Filter the listing below, keeping every line that holds "Pnma".
##############################
According to ML-r²SCAN, a crystalline Ti3TaN4 gate on a-Al2O3, with 7 O/nm² at the interface (remark: a learned potential made the glass) has a unrelaxed work of separation of 4.07 J/m².
At the ML-r²SCAN level, a TiMoRuTe(001) slab (space group P4/nmm) shows a surface energy of 0.36 J/m2.
According to ML-r²SCAN+rVV10, ML BiOCl/Pt (100) has a unrelaxed work of separation of 0.65 J/m².
According to ML-r²SCAN, Mg10P2Pt3O13 (space group Pnma) has an electronic permittivity by r2SCAN of 4.59.
According to ML-r²SCAN with HSE06's shift, non-crystalline Sn–Si–S (15 at.% Sn, 6 at.% Si and 79 at.% S) (remark: a learned potential made the glass; this method failed a lab check) has an estimated Tauc gap of 1.61 eV.
According to ML-r²SCAN, non-crystalline Si-Ti-Ta-O-N (cation ratio Si:Ti:Ta = 89:6:5, N/(N+O) = 0.08) (remark: a learned potential made the glass) has a formation energy of -2.75 eV/atom.
At the ML-r²SCAN+rVV10 level, non-crystalline Si-K-O-N (cation ratio Si:K = 78:22, N/(N+O) = 0.25) (remark: a learned potential made the glass) shows a Young's modulus of 69 GPa.
At the ML-r²SCAN level, the (001) surface of Ba2NbF8 (space group Pnma) (from the bulk band edges) shows an ionization potential of 3.83 eV.
According to ML-PBEsol, Li2CuSbS4 (space group I-42m) has a formation energy of -0.62 eV/atom.
At the ML-r²SCAN level, ThZrRu2 (space group Fm-3m) shows a bulk modulus of 157 GPa.
According to ML-HSE06 + spin-orbit coupling, Si0.90625Ge0.09375/Si0.75Ge0.25 on Si(110) (remark: this method failed a lab check) has a hole barrier from the first layer into the second of -0.17 eV.
According to ML-r²SCAN, non-crystalline Ta0.54Al0.46Ox (remark: a learned potential made the glass) has a static dielectric constant of 12.7.
At the ML-r²SCAN level, a Be3Sc gate on a-ZrO2 (remark: a learned potential made the glass; this method failed a lab check) shows an effective work function of 3.64 eV.
According to ML-r²SCAN, GeAtF (space group Pna2_1) has an electronic permittivity by r2SCAN of 5.11.
At the ML-r²SCAN level, the (01-12) surface of YMgNi2Sn2 (space group P-3m1) shows a surface energy of 1.16 J/m2.
At the ML-r²SCAN with HSE06's shift level, amorphous B40Zn31Si29 oxide (remark: a learned potential made the glass; this method failed a lab check) shows an estimated Tauc gap of 4.97 eV.
At the ML-r²SCAN level, an YZn3Al2(10-1) slab (space group Cmmm) shows a work function of 3.96 eV.
At the ML-r²SCAN level, B3C3N2 (space group P-4m2) shows a mean linear thermal expansion at 300 K of 2.4 ppm/K.
At the ML-HSE06 level, P_Si in SrCaSi (space group Pnma) (remark: further charges may be stable) shows a transition level above valence band (+1/0) of 0.85 eV.
According to ML-HSE06+D3, InB31W32 (space group Imm2) has an estimated band gap of 0.00 eV.
According to ML-r²SCAN, TiSn3Os2O12 (space group P21/m) has a shear modulus of 104 GPa.
According to ML-HSE06 + spin-orbit coupling, a Hg0.0625Mg0.9375S0.875Se0.125/MgS heterostructure grown on Ge(110) (remark: this method failed a lab check) has an electron barrier from the first layer into the second of 0.49 eV.
At the ML-r²SCAN+rVV10 level, PbF2 (space group R-3m) (at 300 K) shows an isotopically pure lattice thermal conductivity of 1.64 W/(m K).
At the ML model of the study of adsorption in HSE06 (starting from r²SCAN+rVV10's structures) level, a CoGe(110) slab (space group Pm-3m) shows an adsorption energy of O by HSE06 of 0.72 eV.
##############################
• [SOLUTION]
According to ML-r²SCAN, Mg10P2Pt3O13 (space group Pnma) has an electronic permittivity by r2SCAN of 4.59.
At the ML-r²SCAN level, the (001) surface of Ba2NbF8 (space group Pnma) (from the bulk band edges) shows an ionization potential of 3.83 eV.
At the ML-HSE06 level, P_Si in SrCaSi (space group Pnma) (remark: further charges may be stable) shows a transition level above valence band (+1/0) of 0.85 eV.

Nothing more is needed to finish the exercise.